> **How to complete this task**:
Set down word for word each line from the start of the listing through the line that contains "E_g 0.00 eV |", both included.

> **Data records**:
| Crystal | Space group | Case | Theory | Remark | Result |
|---|---|---|---|---|---|
| Pr4Si3S12 | R3c | - | ML-DFT-HSE06 | 4f levels left out | predicted band gap E_g 3.28 eV |
| Sc4SiTe | C2/c | Si migration by the interstitial mechanism, path: the easiest | ML-r2SCAN on a learned potential's paths | - | activation barrier for hopping 1.36 eV |
| Sc2MgGeO6 | R-3 | (10-14) surface, from the bulk band edges | ML-DFT-r2SCAN | - | ionization energy 7.51 eV |
| Li5FePd6 | Immm | - | ML-DFT-r2SCAN | - | predicted band gap E_g 0.00 eV |
| HgMn2As2 | R-3m | (10-14) surface | ML-r2SCAN+rVV10 | - | specific surface energy 0.59 J m-2 |
| PdCuAu3 | Cm | - | ML-DFT-r2SCAN | - | electron-phonon resistivity at 300 K 3.87 μΩ·cm |
| Cs3Ta2Br9 | P63/mmc | - | ML-r2SCAN+rVV10 | without LO-TO splitting | ω_max(Γ) 242 cm⁻¹ |
| Ca3LaMg4Ga2Rh2 | P-4m2 | - | ML-PBEsol + spin-orbit coupling | - | electron-phonon resistivity at 300 K 42.8 μΩ·cm |
| Sc11Sb3O24 | P1 | - | ML-DFT-r2SCAN | - | electronic part of the relative permittivity at the r²SCAN level 4.26 |
| melt-quenched amorphous AlSiYOx (Al:Si:Y = 60:21:19) | - | - | ML-DFT-HSE06 | a learned potential made the glass | predicted bandgap energy with band tails included 5.48 eV |
| Rb2LiAsO4 | Cmc21 | - | ML-DFT-r2SCAN | - | high-frequency dielectric constant 2.56 |
| ZnGeSiP3 | P312 | (11-22) surface | ML-BEEF-vdW, on RPBE's structures | - | energy of adsorption E_ad of oxygen at the BEEF-vdW level -0.47 eV |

Machine-learning estimates for real and hypothetical materials (not simulated directly):

With ML-r²SCAN+rVV10 with HSE06 band edges, we obtain for CuZn(110) on LiF(110) (rock salt structure) an electron barrier height of 5.93 eV.
Calculations on TiN(001) on MgCO3(10−14) (calcite structure) with ML-r²SCAN+rVV10 with HSE06 band edges yield an electron barrier height of 1.39 eV.
With ML-r²SCAN+rVV10 with HSE06 band edges, we obtain for Pb(111) on top of In₂O₃(112̄0) (corundum type) an electron barrier height of -0.61 eV.
With ML-r²SCAN+rVV10 with HSE06 band edges, we obtain for Pb(111) on top of matlockite-type LaOCl(001) an electron barrier height of 1.47 eV.
Calculations on Ga(010) on YF3(001) (β-YF3 structure) with ML-r²SCAN+rVV10 with HSE06 band edges yield an electron barrier height of 4.17 eV.
Calculations on Sb(0001) on BeAl2O4(100) (olivine structure) with ML-r²SCAN+rVV10 with HSE06 band edges yield an electron barrier height of 5.38 eV.
Calculations on Pt(001) on top of scheelite-type LiYF₄(101) with ML-r²SCAN+rVV10 with HSE06 band edges yield an electron barrier height of 5.20 eV.
Calculations on Os(0001) on top of rhombohedral perovskite-type LaAlO₃(101̄4) with ML-r²SCAN+rVV10 with HSE06 band edges yield an electron barrier height of 1.89 eV.
With ML-r²SCAN+rVV10 with HSE06 band edges, we obtain for Mo(110) on top of M′-fergusonite-type YTaO₄(010) an electron barrier height of 1.11 eV.
With ML-r²SCAN+rVV10 with HSE06 band edges, we obtain for Sb(0001) on top of thortveitite-type Y₂Si₂O₇(111) an electron barrier height of 3.27 eV.
Calculations on Co(0001) on top of HfO₂(100) (polar orthorhombic hafnia type) with ML-r²SCAN+rVV10 with HSE06 band edges yield an electron barrier height of 2.08 eV.
Calculations on La(001) on top of Al-terminated γ-LiAlO2-type LiAlO₂(101) with ML-r²SCAN+rVV10 with HSE06 band edges yield an electron barrier height of 2.00 eV.
With ML-r²SCAN+rVV10 with HSE06 band edges, we obtain for NiAl(110) on top of lithium niobate-type LiTaO₃(112̄0) an electron barrier height of 1.14 eV.
Calculations on Ru(0001) on top of andalusite-type Al₂SiO₅(001) with ML-r²SCAN+rVV10 with HSE06 band edges yield an electron barrier height of 3.71 eV.
With ML-r²SCAN+rVV10 with HSE06 band edges, we obtain for Bi(0001) on Sr-ended SrHfO3(101) (orthorhombic perovskite structure) an electron barrier height of 3.53 eV.
With ML-r²SCAN+rVV10 with HSE06 band edges, we obtain for In(101) on top of antifluorite-type Na₂O(111) an electron barrier height of 1.45 eV.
lithium barium protactinium oxide (Li2BaPa2O7) (I4/mmm); ML-r2SCAN; effective mass of electrons: 19 m₀
InGa7Sb2As6 (Cm); ML-r2SCAN; static relative permittivity: 15
4H-CdBr2(0001) [4H polytype]/cubic strontium chloride (111); ML-r2SCAN+rVV10 with HSE06 band edges; VBO (CdBr2 − SrCl2): 0.1 eV
aluminum hafnium nitride (AlHf4N3) (P63/mmc), neutral nitrogen vacancy, under nitrogen-rich conditions; ML-r2SCAN; defect formation energy: 3.6 eV
titanium(0001) deposited on yttrium orthoaluminate (100); ML-r2SCAN+rVV10 (remark: this method failed a lab check); work of separation: 2.4 J m⁻²
Ba2SrAs2S6 (Cc); ML-r2SCAN (remark: without LO-TO splitting); highest-frequency Γ mode without LO–TO splitting: 373 1/cm
CuS (Fm-3m), (210) surface; ML-r2SCAN; γ_surf: 0.5 J m⁻²
barium titanium oxide (Ba2Ti7O16) (R-3), barium vacancy migration, ion charge: 2, path: the easiest; ML-HSE06 on a learned potential's paths; migration barrier Em: 1.4 eV
Ti (titanium) (P63/mmc), isolated Nb impurity; ML-r2SCAN; heat of solution with respect to the pure elemental solute: 0.4 eV
fcc aluminum(111) on orthorhombic InSbS3(001); ML-r2SCAN+rVV10 with HSE06 band edges (remark: this method failed a lab check); n-type barrier height: 0.3 eV
Sm2MnGa6 (Fm-3m); ML-r2SCAN, quasi-harmonic to first order; r²SCAN orientation-averaged coefficient of linear thermal expansion at 300 K: 15 ppm/°C
amorphous Ti68Si18Zn14 oxide; ML-r2SCAN (remark: a learned potential made the glass); DC dielectric constant: 20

According to ML-hybrid DFT (HSE06), the (100) surface of tetragonal BTaO4 in I-4 (from the bulk band edges) has a VBM depth below vacuum of 10.38 eV.

According to ML-DFT (r2SCAN), tetragonal Y2Pt4InAl3 in P-4m2 has a K0 of 134 GPa.

According to ML-DFT (PBEsol), the (010) surface of orthorhombic Sr3LaGe2 in Pmc21 has a γ_surf of 0.60 J/m².

At the ML-r²SCAN+rVV10 with HSE06 band edges level, an Al interstitial (Al(i)) in monoclinic CuCdAlTe3 in Cm (growth conditions giving the lowest defect formation energy) (remark: further charges may be stable) shows a midgap formation energy of 3.20 eV.

At the ML-r²SCAN+rVV10 level, hafnium scandium oxide glass (Sc/(Hf+Sc) = 0.39) (remark: a learned potential made the glass) shows a Young's modulus E of 146 GPa.

At the ML-DFT (r2SCAN) level, tetragonal Hf4Co4Si7 in I4/mmm shows a K0 of 193 GPa.

According to ML-HSE06 with spin–orbit coupling, Al0.0625Ga0.9375As/Al0.5Ga0.5As0.5625Sb0.4375 on InP(001) (remark: this method failed a lab check) has a ΔEc (Al0.5Ga0.5As0.5625Sb0.4375 relative to Al0.0625Ga0.9375As) of 0.66 eV.

According to ML-r²SCAN with HSE06's shift, titanium tantalum barium oxide glass (Ta/(Ti+Ta+Ba) = 0.2, Ba/(Ti+Ta+Ba) = 0.16) (remark: a learned potential made the glass; this method failed a lab check) has an estimated Tauc band gap of 4.23 eV.

According to ML-r²SCAN+rVV10, amorphous Al81B19 oxide (remark: a learned potential made the glass) has a density of 2.98 g/cm³.

At the ML-DFT (r2SCAN) level, trigonal dititanium carbide (Ti2C) in P-3m1 shows a bulk resistivity at room temperature of 31.0 micro-ohm cm.

According to ML-DFT (r2SCAN), the (0001) surface of rhombohedral Na5Mg2 in R-3m has a γ_surf of 0.28 J/m².

At the ML-DFT (r2SCAN) level, orthorhombic LaCu5Zn7 in Imm2 shows a K0 of 105 GPa.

# Predictions of a model fitted to DFT for known or invented materials (not simulated directly)

Compound, Theory, Remark, ρ [g cm⁻³]
amorphous Sc87Si13 oxide, ML-r2SCAN+rVV10, a learned potential made the glass, 3.65
FeWP metallic glass (atomic ratio Fe:W:P = 73:4:23), ML-r²SCAN, a learned potential made the glass, 7.68
a-Si23Ba10.1Al4.8B2.4O44.7N14.9, ML-r2SCAN+rVV10, a learned potential made the glass, 3.50
a-In39.04Hf0.8O60.16, ML-r2SCAN+rVV10, a learned potential made the glass, 6.96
Estimates, from a fitted model

ML-estimated mean atomic volume [Å³]
TlBrH2F10 13.8
MgPrCo2O6 10.1
K5TbAg2F10 17.2
LuNi2Ge2 15.5
cubic MnSbAu2 (Fm-3m) 18.7
YH7C2SO8 9.9
I2PtS2O4 23
monoclinic CaSiP2O8 (C2/m) 11.0
As7O8F35 14.7
KH6Se6SIO4 18.5
RbZn3As3H8O15 11.6
NiTe2Ir2O10 11.4
DyOsC (P42/mmc) 15.5
AgSnSe 23
LaMgH3SO7 10.4
orthorhombic Ca0.07Er0.93MnO3 (Pnma) 11.4
V0.39Pt0.61B2 8.9
Ag3Y(BO3)2 12.7
Li2NaAlF6 10.4
NaGdTeO4 15.6
NbReBi2O9 13.9
MoNCl3O2 (C2/c) 22
Al3NTeO9 11.9
NaMgAsH2O5 10.9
- tetragonal NbGa₃(001) on tetragonal CuBSe₂(110): ML-r2SCAN+rVV10 minimum distance across the interface d_min 2.2 angstrom
- monoclinic yttrium oxyorthogermanate (20-1) on orthorhombic Bi₂TeO₆(110): ML-r2SCAN+rVV10 minimum distance across the interface d_min 2.1 angstrom
- tetragonal Sr₂ZnN₂(001) on cubic zirconium carbide (100): ML-r2SCAN+rVV10 minimum distance across the interface d_min 2.3 angstrom
- P-4m2 AlGaAs2(100) [zincblende (110)] on P6/mmm HfB2(10-11): ML-r2SCAN+rVV10 minimum distance across the interface d_min 2.0 angstrom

# Neural-network predictions for known or invented materials (not calculations)

ML-DD-RSH-CAM run on SrBi6O4(SbO4)4 (P-1), Li on Sr's site (remark: further charges may be stable) finished: acceptor ionization energy (0/−1) = 1.25 eV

Task: estimate the ML-r2SCAN result for a-Co₆₈Cr₆Si₂P₂₄ (remark: a learned potential made the glass).
Answer: mass per unit volume 7.7 g/cm3

Task: estimate the ML-r2SCAN+rVV10 with HSE06 band edges result for Ag(111) on LiNbO3(11−20) (lithium niobate structure).
Answer: φBn 0.8 eV

Task: estimate the ML-r2SCAN+rVV10 result for R-3m Ba3Nb2O8(01-12) on Pm-3m YPd3(100) (remark: this method failed a lab check).
Answer: separation work 1.4 J m-2

Q: What does ML-r2SCAN give for MoLaSiO (P4/nmm)?
A: The K0 is 106 GPa.

Task: estimate the ML-r2SCAN+U and HSE06 result for BaV2(P2O7)2 (P-1).
Answer: ion-clamped dielectric constant 2.9

Task: estimate the ML-r2SCAN+rVV10 result for glassy (HfO₂)₀.₄₈(ZrO₂)₀.₄(TiO₂)₀.₁₂ (remark: a learned potential made the glass).
Answer: mass per unit volume 7.3 g/cm3

Task: estimate the ML-r2SCAN result for glassy Si₀.₅₄La₀.₃₁Sc₀.₁₅O₁.₂₈₇N₀.₃₂₂ (remark: a learned potential made the glass).
Answer: estimated E_gap (incl. tail states) 3.5 eV

Q: What does ML-r2SCAN give for Zn₂Al₄AgY (P6₃mc)?
A: The elastic shear modulus is 52 GPa.

Q: What does ML-r2SCAN+rVV10 give for La₂Sr₂Sb₂O (I4/mmm)?
A: The K0 is 56 GPa.

Task: estimate the ML-r2SCAN result for CdLi₂GeTe₂S₂ (C2).
Answer: conduction-band effective mass 0.5 m_0

Task: estimate the ML-RPBE result for a Ba₄Na₈SiSn₃Te₁₆(0 0 1) slab (I222).
Answer: H adsorption energy (RPBE) 0.8 eV

Q: What does ML-r2SCANh give for GaTaO₄ (gallium tantalate) (C222₁)?
A: The static k value is 15.

Task: estimate the ML-HSE06 + spin-orbit coupling result for Si0.03125Ge0.96875/Zn0.3125Mg0.6875S0.8125Te0.1875 on Ge0.9Sn0.1(001) (remark: this method failed a lab check).
Answer: VBO (first layer relative to the second layer) 1.9 eV

Q: What does ML-r2SCAN+U, with HSE06's ε∞ give for FeS₂O₆ (iron(II) dithionate) (P1̄)?
A: The static k value is 5.8.

Q: What does ML-r2SCAN give for W4Bi5 (I4/mmm)?
A: The estimated energy band gap is 0.0 eV.

Q: What does ML-RPBE give for the (10-10) surface of Nd3NiGaSe7 (P63)?
A: The O adsorption energy (RPBE) is 0.9 eV.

According to ML-r2SCAN meta-GGA, Cu2Zn7Sn2 [#12] has an interband ε2 (3 eV) of 11.
According to ML-r2SCAN meta-GGA, Rh3MoAg4 [#166] has an interband ε2 (3 eV) of 16.
According to ML-r2SCAN meta-GGA, La4NiAl [F-43m] has an interband ε2 (3 eV) of 11.
According to ML-r2SCAN meta-GGA, CaHfNi [#129] has an interband ε2 (3 eV) of 11.
At the ML-r2SCAN meta-GGA level, Ti3Mo2Ni [#123] shows an interband ε2 (3 eV) of 19.
According to ML-r2SCAN meta-GGA, AlV5Si3Ni9Ge2 [#1] has an interband ε2 (3 eV) of 18.
According to ML-r2SCAN meta-GGA, Nb3Rh4Al [#51] has an interband ε2 (3 eV) of 21.
At the ML-r2SCAN meta-GGA level, ScNiPtMg5 [#44] shows an interband ε2 (3 eV) of 9.
At the ML-r2SCAN meta-GGA level, Sn3CuGe12 [#123] shows an interband ε2 (3 eV) of 19.
At the ML-r2SCAN meta-GGA level, Sc10NbSeS5 [R-3m] shows an interband ε2 (3 eV) of 8.
According to ML-r2SCAN meta-GGA, La3Ir2Sn4 [C2/m] has an interband ε2 (3 eV) of 14.
According to ML-r2SCAN meta-GGA, Pd2In5Zn5 [#71] has an interband ε2 (3 eV) of 9.
According to ML-r2SCAN meta-GGA, Hf2ZrTi9 [#1] has an interband ε2 (3 eV) of 16.
According to ML-r2SCAN meta-GGA, Mg5AgIn2Al2 [#127] has an interband ε2 (3 eV) of 6.7.
At the ML-r2SCAN meta-GGA level, Nb2AgGa [#47] shows an interband ε2 (3 eV) of 18.
At the ML-r2SCAN meta-GGA level, Sc3Cr5P4 [#6] shows an interband ε2 (3 eV) of 14.
According to ML-r2SCAN meta-GGA, PrRu4B4 [#142] has an interband ε2 (3 eV) of 18.
At the ML-r2SCAN meta-GGA level, SrTiPtCu [F-43m] shows an interband ε2 (3 eV) of 9.
According to ML-r2SCAN meta-GGA, Mn14FeCoSi8 [P63mc] has an interband ε2 (3 eV) of 15.
According to ML-r2SCAN+rVV10, BaIn2SnBi2 [#26] has an interband ε2 (3 eV) of 15.
According to ML-r2SCAN meta-GGA, LaCeNiCu2 [#63] has an interband ε2 (3 eV) of 12.
At the ML-r2SCAN meta-GGA level, Mg2CuIrAu4 [P3m1] shows an interband ε2 (3 eV) of 10.
According to ML-r2SCAN+rVV10, Ba2Au2Bi [#71] has an interband ε2 (3 eV) of 9.
According to ML-r2SCAN meta-GGA, Mo4SnGeC2 [#187] has an interband ε2 (3 eV) of 14.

> **Exercise answer**:
| Crystal | Space group | Case | Theory | Remark | Result |
|---|---|---|---|---|---|
| Pr4Si3S12 | R3c | - | ML-DFT-HSE06 | 4f levels left out | predicted band gap E_g 3.28 eV |
| Sc4SiTe | C2/c | Si migration by the interstitial mechanism, path: the easiest | ML-r2SCAN on a learned potential's paths | - | activation barrier for hopping 1.36 eV |
| Sc2MgGeO6 | R-3 | (10-14) surface, from the bulk band edges | ML-DFT-r2SCAN | - | ionization energy 7.51 eV |
| Li5FePd6 | Immm | - | ML-DFT-r2SCAN | - | predicted band gap E_g 0.00 eV |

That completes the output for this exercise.